PROBLEM DESCRIPTION » From the first line of the data below, repeat each line exactly until you reach the line with "W 0.414 1.113 18.275"; include that line too.

═══ SOURCE DATA ═══

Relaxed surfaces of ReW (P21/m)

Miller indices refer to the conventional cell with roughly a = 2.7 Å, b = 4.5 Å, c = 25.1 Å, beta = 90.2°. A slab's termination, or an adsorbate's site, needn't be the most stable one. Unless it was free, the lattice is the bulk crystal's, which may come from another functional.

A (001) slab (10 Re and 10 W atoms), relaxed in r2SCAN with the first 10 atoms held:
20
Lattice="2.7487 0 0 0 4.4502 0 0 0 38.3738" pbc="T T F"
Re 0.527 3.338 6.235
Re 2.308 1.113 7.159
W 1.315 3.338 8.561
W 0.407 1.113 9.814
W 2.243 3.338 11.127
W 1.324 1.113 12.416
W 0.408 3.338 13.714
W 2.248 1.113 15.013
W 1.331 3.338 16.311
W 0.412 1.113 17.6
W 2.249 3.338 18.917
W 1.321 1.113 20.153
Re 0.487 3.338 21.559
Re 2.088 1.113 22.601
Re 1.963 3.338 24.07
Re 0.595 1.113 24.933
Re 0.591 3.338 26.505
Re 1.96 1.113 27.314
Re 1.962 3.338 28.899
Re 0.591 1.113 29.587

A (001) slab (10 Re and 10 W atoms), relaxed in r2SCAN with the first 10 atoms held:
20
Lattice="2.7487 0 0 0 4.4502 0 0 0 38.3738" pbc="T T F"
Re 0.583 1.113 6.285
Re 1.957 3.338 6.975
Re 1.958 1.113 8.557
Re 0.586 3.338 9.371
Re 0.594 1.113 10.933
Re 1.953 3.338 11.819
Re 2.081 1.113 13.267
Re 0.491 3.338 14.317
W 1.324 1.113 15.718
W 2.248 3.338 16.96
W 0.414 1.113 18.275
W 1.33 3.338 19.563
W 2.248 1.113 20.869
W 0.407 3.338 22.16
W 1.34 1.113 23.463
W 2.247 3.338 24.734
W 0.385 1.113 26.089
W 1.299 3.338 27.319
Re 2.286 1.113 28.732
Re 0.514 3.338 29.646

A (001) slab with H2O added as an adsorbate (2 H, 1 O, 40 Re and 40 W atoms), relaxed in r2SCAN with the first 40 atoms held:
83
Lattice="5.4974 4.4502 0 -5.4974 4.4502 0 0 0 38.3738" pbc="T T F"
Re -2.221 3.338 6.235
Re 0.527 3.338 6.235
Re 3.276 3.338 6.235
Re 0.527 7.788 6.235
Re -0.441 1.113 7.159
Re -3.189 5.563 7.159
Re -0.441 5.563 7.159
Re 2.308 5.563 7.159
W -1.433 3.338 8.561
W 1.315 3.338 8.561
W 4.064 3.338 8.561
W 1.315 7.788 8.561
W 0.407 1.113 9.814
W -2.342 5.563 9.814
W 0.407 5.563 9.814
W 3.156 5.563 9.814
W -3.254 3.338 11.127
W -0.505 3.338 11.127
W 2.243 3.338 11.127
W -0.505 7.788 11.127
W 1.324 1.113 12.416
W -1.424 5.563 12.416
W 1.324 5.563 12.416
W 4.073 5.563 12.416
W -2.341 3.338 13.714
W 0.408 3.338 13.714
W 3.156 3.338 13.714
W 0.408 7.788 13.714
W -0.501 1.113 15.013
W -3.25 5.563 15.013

═══

RESULT OF THIS EXERCISE »
Relaxed surfaces of ReW (P21/m)

Miller indices refer to the conventional cell with roughly a = 2.7 Å, b = 4.5 Å, c = 25.1 Å, beta = 90.2°. A slab's termination, or an adsorbate's site, needn't be the most stable one. Unless it was free, the lattice is the bulk crystal's, which may come from another functional.

A (001) slab (10 Re and 10 W atoms), relaxed in r2SCAN with the first 10 atoms held:
20
Lattice="2.7487 0 0 0 4.4502 0 0 0 38.3738" pbc="T T F"
Re 0.527 3.338 6.235
Re 2.308 1.113 7.159
W 1.315 3.338 8.561
W 0.407 1.113 9.814
W 2.243 3.338 11.127
W 1.324 1.113 12.416
W 0.408 3.338 13.714
W 2.248 1.113 15.013
W 1.331 3.338 16.311
W 0.412 1.113 17.6
W 2.249 3.338 18.917
W 1.321 1.113 20.153
Re 0.487 3.338 21.559
Re 2.088 1.113 22.601
Re 1.963 3.338 24.07
Re 0.595 1.113 24.933
Re 0.591 3.338 26.505
Re 1.96 1.113 27.314
Re 1.962 3.338 28.899
Re 0.591 1.113 29.587

A (001) slab (10 Re and 10 W atoms), relaxed in r2SCAN with the first 10 atoms held:
20
Lattice="2.7487 0 0 0 4.4502 0 0 0 38.3738" pbc="T T F"
Re 0.583 1.113 6.285
Re 1.957 3.338 6.975
Re 1.958 1.113 8.557
Re 0.586 3.338 9.371
Re 0.594 1.113 10.933
Re 1.953 3.338 11.819
Re 2.081 1.113 13.267
Re 0.491 3.338 14.317
W 1.324 1.113 15.718
W 2.248 3.338 16.96
W 0.414 1.113 18.275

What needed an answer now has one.